### [INSTRUCTIONS FOR THE TASK]
Give back exactly the lines of the material below, starting with the line with "0.845 states/eV per atom" and going on through the line with "0.296 states/eV per atom".
DATASET CONTENT Block Start
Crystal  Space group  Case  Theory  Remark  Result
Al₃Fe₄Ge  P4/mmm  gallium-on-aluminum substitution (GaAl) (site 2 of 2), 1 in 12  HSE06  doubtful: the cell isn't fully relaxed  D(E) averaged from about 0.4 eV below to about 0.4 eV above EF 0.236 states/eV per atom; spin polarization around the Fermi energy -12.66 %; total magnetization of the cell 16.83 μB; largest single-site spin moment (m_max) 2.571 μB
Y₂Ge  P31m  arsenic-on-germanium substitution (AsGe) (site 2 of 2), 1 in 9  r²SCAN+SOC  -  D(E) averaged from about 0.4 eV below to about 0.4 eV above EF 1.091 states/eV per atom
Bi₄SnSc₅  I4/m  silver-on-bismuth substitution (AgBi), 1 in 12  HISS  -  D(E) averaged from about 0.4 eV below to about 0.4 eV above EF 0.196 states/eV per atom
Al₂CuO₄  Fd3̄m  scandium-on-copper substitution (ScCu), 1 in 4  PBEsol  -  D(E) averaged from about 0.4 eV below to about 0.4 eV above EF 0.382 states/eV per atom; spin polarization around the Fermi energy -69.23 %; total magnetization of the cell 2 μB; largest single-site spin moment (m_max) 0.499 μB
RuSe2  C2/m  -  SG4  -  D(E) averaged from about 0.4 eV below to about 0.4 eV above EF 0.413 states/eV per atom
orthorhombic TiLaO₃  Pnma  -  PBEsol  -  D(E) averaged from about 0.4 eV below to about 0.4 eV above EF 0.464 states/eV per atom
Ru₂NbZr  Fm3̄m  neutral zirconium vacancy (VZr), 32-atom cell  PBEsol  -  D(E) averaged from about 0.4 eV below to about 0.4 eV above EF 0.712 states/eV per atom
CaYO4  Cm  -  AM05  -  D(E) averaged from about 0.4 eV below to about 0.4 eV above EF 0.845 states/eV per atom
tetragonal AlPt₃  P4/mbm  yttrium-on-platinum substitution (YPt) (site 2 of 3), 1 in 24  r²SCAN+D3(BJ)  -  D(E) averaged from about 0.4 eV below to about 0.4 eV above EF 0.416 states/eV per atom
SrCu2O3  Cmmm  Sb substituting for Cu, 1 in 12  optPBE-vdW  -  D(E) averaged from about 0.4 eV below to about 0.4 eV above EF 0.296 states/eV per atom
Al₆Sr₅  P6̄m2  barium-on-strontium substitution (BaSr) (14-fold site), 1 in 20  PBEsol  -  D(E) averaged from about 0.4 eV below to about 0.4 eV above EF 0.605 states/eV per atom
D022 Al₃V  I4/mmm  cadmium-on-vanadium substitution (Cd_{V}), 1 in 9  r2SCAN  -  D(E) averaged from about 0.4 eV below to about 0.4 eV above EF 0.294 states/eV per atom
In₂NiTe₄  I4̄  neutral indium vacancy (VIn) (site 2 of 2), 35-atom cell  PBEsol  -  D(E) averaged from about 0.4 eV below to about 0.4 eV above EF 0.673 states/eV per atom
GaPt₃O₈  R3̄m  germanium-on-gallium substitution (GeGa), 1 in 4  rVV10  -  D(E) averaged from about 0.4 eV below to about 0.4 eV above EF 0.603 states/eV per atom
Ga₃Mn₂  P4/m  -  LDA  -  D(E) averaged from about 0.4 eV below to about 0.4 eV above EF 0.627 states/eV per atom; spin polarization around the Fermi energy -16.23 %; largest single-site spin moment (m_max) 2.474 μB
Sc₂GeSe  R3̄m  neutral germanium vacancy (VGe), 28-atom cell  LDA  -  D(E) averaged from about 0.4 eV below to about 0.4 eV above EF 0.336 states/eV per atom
DATASET CONTENT Block End
### [EXERCISE OUTPUT]
CaYO4  Cm  -  AM05  -  D(E) averaged from about 0.4 eV below to about 0.4 eV above EF 0.845 states/eV per atom
tetragonal AlPt₃  P4/mbm  yttrium-on-platinum substitution (YPt) (site 2 of 3), 1 in 24  r²SCAN+D3(BJ)  -  D(E) averaged from about 0.4 eV below to about 0.4 eV above EF 0.416 states/eV per atom
SrCu2O3  Cmmm  Sb substituting for Cu, 1 in 12  optPBE-vdW  -  D(E) averaged from about 0.4 eV below to about 0.4 eV above EF 0.296 states/eV per atom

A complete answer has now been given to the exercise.